* _WHAT YOU SHOULD DO_:
Among the entries below, extract exactly the lines that run from the one with "A: The gradient" through the one with "A: The Φ<sub>coated</sub>", both ends included.
---- TASK INPUTS
Computed values

Q: What does HSE06 hybrid DFT give for the N–N complex (N<sub>O</sub>–N<sub>O</sub>) in InGaZnO<sub>4</sub> (IGZO) (P2/m) (ordered-cation model, ground-state structure for each q) (remark: the spin is unsure; the supercell may bias an open shell's anisotropy; not checked against measurements)?
A: The gradient of formation energy against tensile biaxial strain, (001) plane, charge +2, p-type limit (E<sub>F</sub> at VBM) is 22 meV/% and the strain derivative of the defect formation energy under uniaxial tension along [100], charge state +2, Fermi level at the VBM is -16 meV/%.

Task: estimate the ωB97X-D3(BJ) result for the gas-phase ligand redistribution reaction Si(CH<sub>3</sub>)<sub>3</sub>(N(CH<sub>3</sub>)<sub>2</sub>) + Si<sub>2</sub>H<sub>6</sub> → SiH(CH<sub>3</sub>)<sub>2</sub>(N(CH<sub>3</sub>)<sub>2</sub>) + CH<sub>3</sub>SiH<sub>2</sub>SiH<sub>3</sub>.
Answer: ΔS‡(298 K, 1 bar) relative to separated reactants on the singlet surface -191.2 J/(mol K) and change in zero-point energy on going from the free reactants to the singlet transition state 11.1 kJ mol⁻¹

Q: What does optB88-vdW on rev-vdW-DF2 geometries give for an ordered monolayer of the alkene C13H26 (Si-H* + R-CH=CH2 → Si-CH2CH2R*, R = undecyl) on Si(111) with every atop Si site capped by one H atom (packing density 5.21 molecules/nm², 2 per supercell) (remark: this kind of calculation missed its lab check; such changes were mostly too negative)?
A: The Φ<sub>coated</sub> − Φ<sub>uncoated</sub> (step in E<sub>vac</sub> at zero band bending) is -0.82 eV.

Task: estimate the transition-state theory on rev-vdW-DF2//r2SCAN+rVV10 result for the reaction O-H* + (O)2GaEt* → (O)3Ga* + C2H6 (later ligand exchange; following O-H* + GaEt3 → O-GaEt2* + C2H6 and then O-H* + O-GaEt2* → (O)2GaEt* + C2H6; the grafted Ga is bonded to two O of the surface) on non-crystalline SiO<sub>2</sub> with 4.1 surface OH per nm² (periodic surface cell, 1.45 nm²) (remark: r2SCAN+rVV10 missed its lab check on barriers; may be largely strain; one patch of a glass that a learned potential made).
Answer: decadic logarithm of the kinetic constant for passing over the barrier, k in s⁻¹, at 100 °C -11.0, decadic logarithm of the kinetic constant for passing over the barrier, k in s⁻¹, at 200 °C -6.1, decadic logarithm of the kinetic constant for passing over the barrier, k in s⁻¹, at 300 °C -2.8 and decadic logarithm of the kinetic constant for passing over the barrier, k in s⁻¹, at 400 °C -0.6

Task: estimate the HSE06+rVV10 on r2SCAN+rVV10 geometries result for single Co atom on suspended pristine graphene, 2% biaxial tension applied (remark: not checked against measurements; assumes that the spin changes freely).
Answer: out-of-plane migration barrier through the layer from the landing site 7.26 eV

Q: What does RPBE//rev-vdW-DF2 give for CCHCHCCCO adsorbed on the Mo (111) facet (remark: the same calculation in rev-vdW-DF2 missed its lab check)?
A: The formation energy w.r.t. CH<sub>4</sub>(g) + H<sub>2</sub>O(g) + H<sub>2</sub>(g) is 7.52 eV.

Q: What does binary-encounter-Bethe (BEB) theory on Hartree-Fock orbitals with an ωB97M-V threshold give for gaseous Rh(CO)(N2) (name: carbonyl(dinitrogen)rhodium) (remark: not checked against measurements; Hartree-Fock's electronic state may differ from DFT's)?
A: The total electron-impact ionization cross section Q<sub>ion</sub>(8 eV) is 0.0319 Å², the total electron-impact ionization cross section Q<sub>ion</sub>(10 eV) is 0.323 Å², the total electron-impact ionization cross section Q<sub>ion</sub>(12 eV) is 0.926 Å², the total electron-impact ionization cross section Q<sub>ion</sub>(15 eV) is 2.00 Å², the total electron-impact ionization cross section Q<sub>ion</sub>(20 eV) is 3.74 Å² and the total electron-impact ionization cross section Q<sub>ion</sub>(30 eV) is 6.92 Å².

Q: What does r2SCAN+rVV10 give for the reaction O-H* + Hf(OMe)4 → O-Hf(OMe)3* + MeOH (first ligand exchange) on hydroxylated monoclinic HfO2(-111), with 2.3 terminal OH and 2.3 bridging OH per nm² (1.31 nm² cell)?
A: The new Hf-O bond length in the product is 2.07 Å.

Task: estimate the RPBE//rev-vdW-DF2 result for the reaction Ni(iPr-dad)2* → Ni(iPr-dad)* + iPr-dad* on Ni/Si-terminated NiSi(111) (iPr-dad: 1,4-diisopropyl-1,4-diazabutadiene) (remark: this method puts whole depositions too far uphill; the surface itself rearranges).
Answer: Δ<sub>r</sub>E for separately adsorbed species -3.90 eV

Q: What does HSE06 hybrid DFT give for an O vacancy near the Al<sub>2</sub>O<sub>3</sub>/4H-SiC(0001) interface (3.1 Å into amorphous Al<sub>2</sub>O<sub>3</sub> from interface 2 (C face, (000-1), of 4H-SiC), site bonded to 3 Al) (remark: one site in one model; a lower structure may be missing; this method missed its lab check)?
A: The (+2/+1) charge transition level above the VBM of 4H-SiC is 1.03 eV, the +2/+1 ionization level below the CBM of 4H-SiC is 2.11 eV, the E(+2/+1) − E<sub>V</sub>, with E<sub>V</sub> of amorphous Al<sub>2</sub>O<sub>3</sub> is 3.19 eV and the conduction band minimum of amorphous Al<sub>2</sub>O<sub>3</sub> minus the (+2/+1) charge transition level is 2.25 eV.

Q: What does scalar-relativistic PBE0 give for the Ga–Ir pair (neutral atoms, isolated) (lowest-energy state found, zero impact parameter, as a function of c.m. collision energy) (remark: not checked against measurements; lacks spin-orbit coupling, which matters here)?
A: The r<sub>min</sub> at 1 eV is 1.785 Å, the r<sub>min</sub> at 3 eV is 1.716 Å, the r<sub>min</sub> at 10 eV is 1.573 Å, the r<sub>min</sub> at 30 eV is 1.374 Å and the r<sub>min</sub> at 100 eV is 1.121 Å.

Q: What does PBE0-D3(BJ)//ωB97X-D3(BJ) give for the gas-phase dissociative ionization e⁻ + ZrEtCl2 → ZrCl2⁺ + C2H5 + 2 e⁻ (remark: not checked against measurements)?
A: The reaction threshold energy from thermochemistry at 0 K is 10.16 eV.

Task: estimate the PBEsol on r2SCAN geometries result for Cu substituting for Ru at the (111) coherent twin boundary in Ru (ruthenium) (Fm-3m) (remark: not checked against measurements; the reference site may not be converged).
Answer: ΔE<sub>seg</sub> (site adjacent to the fault plane, nearest position, negative = segregation favored) 0.100 eV and minimum segregation energy among sites near the fault, negative if attractive -0.084 eV

Q: What does GGA-PBEsol give for substitutional Fe on the C site in 4H-silicon carbide (iron shifted off the quasicubic carbon position in the 4H phase, relaxed geometry, net charge +2, 2 unpaired electrons) (remark: from a small supercell, whose images affect the defect strongly; rough, as it relaxed to another structure than r2SCAN's; that move may be an artifact of one k-point)?
A: The iron–carbon separation (2 closest C atoms neighbouring Fe or its initial position) is 2.05 Å, the interatomic distance from Fe to its 3rd nearest C among the neighbours of Fe and of its original site is 2.09 Å, the iron–silicon separation (2 closest Si atoms neighbouring Fe or its initial position) is 2.17 Å, the interatomic distance from Fe to its 3rd nearest Si among the neighbours of Fe and of its original site is 2.17 Å, the d(Fe–Si) for the 4th closest Si atom among the neighbours of Fe and of its initial site is 2.47 Å and the d(Fe–Si) for the 5th closest Si atom among the neighbours of Fe and of its initial site is 3.44 Å.

Task: estimate the HSE06 hybrid DFT result for substitutional Sr on the Ge site in GeSi<sub>3</sub> (P-4m2) (atomically ordered alloy) (remark: a charge may not be stable; this method missed its lab check).
Answer: lowest stable charge state -2 e

Task: estimate the a collision-limit estimate on ωB97M(2)//PBE0-D3(BJ) result for the gas-phase reaction Hf(NH2)(NMe2)3 → Hf(NH2)(NMe2)2 + NMe2 (remark: not checked against measurements).
Answer: upper-bound log10 k(p→∞) at 200 °C, with k in s⁻¹ -24.1, upper-bound log10 k(p→∞) at 300 °C, with k in s⁻¹ -16.5 and upper-bound log10 k(p→∞) at 400 °C, with k in s⁻¹ -11.2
--------
* _RESULT OF THIS TASK_:
A: The gradient of formation energy against tensile biaxial strain, (001) plane, charge +2, p-type limit (E<sub>F</sub> at VBM) is 22 meV/% and the strain derivative of the defect formation energy under uniaxial tension along [100], charge state +2, Fermi level at the VBM is -16 meV/%.

Task: estimate the ωB97X-D3(BJ) result for the gas-phase ligand redistribution reaction Si(CH<sub>3</sub>)<sub>3</sub>(N(CH<sub>3</sub>)<sub>2</sub>) + Si<sub>2</sub>H<sub>6</sub> → SiH(CH<sub>3</sub>)<sub>2</sub>(N(CH<sub>3</sub>)<sub>2</sub>) + CH<sub>3</sub>SiH<sub>2</sub>SiH<sub>3</sub>.
Answer: ΔS‡(298 K, 1 bar) relative to separated reactants on the singlet surface -191.2 J/(mol K) and change in zero-point energy on going from the free reactants to the singlet transition state 11.1 kJ mol⁻¹

Q: What does optB88-vdW on rev-vdW-DF2 geometries give for an ordered monolayer of the alkene C13H26 (Si-H* + R-CH=CH2 → Si-CH2CH2R*, R = undecyl) on Si(111) with every atop Si site capped by one H atom (packing density 5.21 molecules/nm², 2 per supercell) (remark: this kind of calculation missed its lab check; such changes were mostly too negative)?
A: The Φ<sub>coated</sub> − Φ<sub>uncoated</sub> (step in E<sub>vac</sub> at zero band bending) is -0.82 eV.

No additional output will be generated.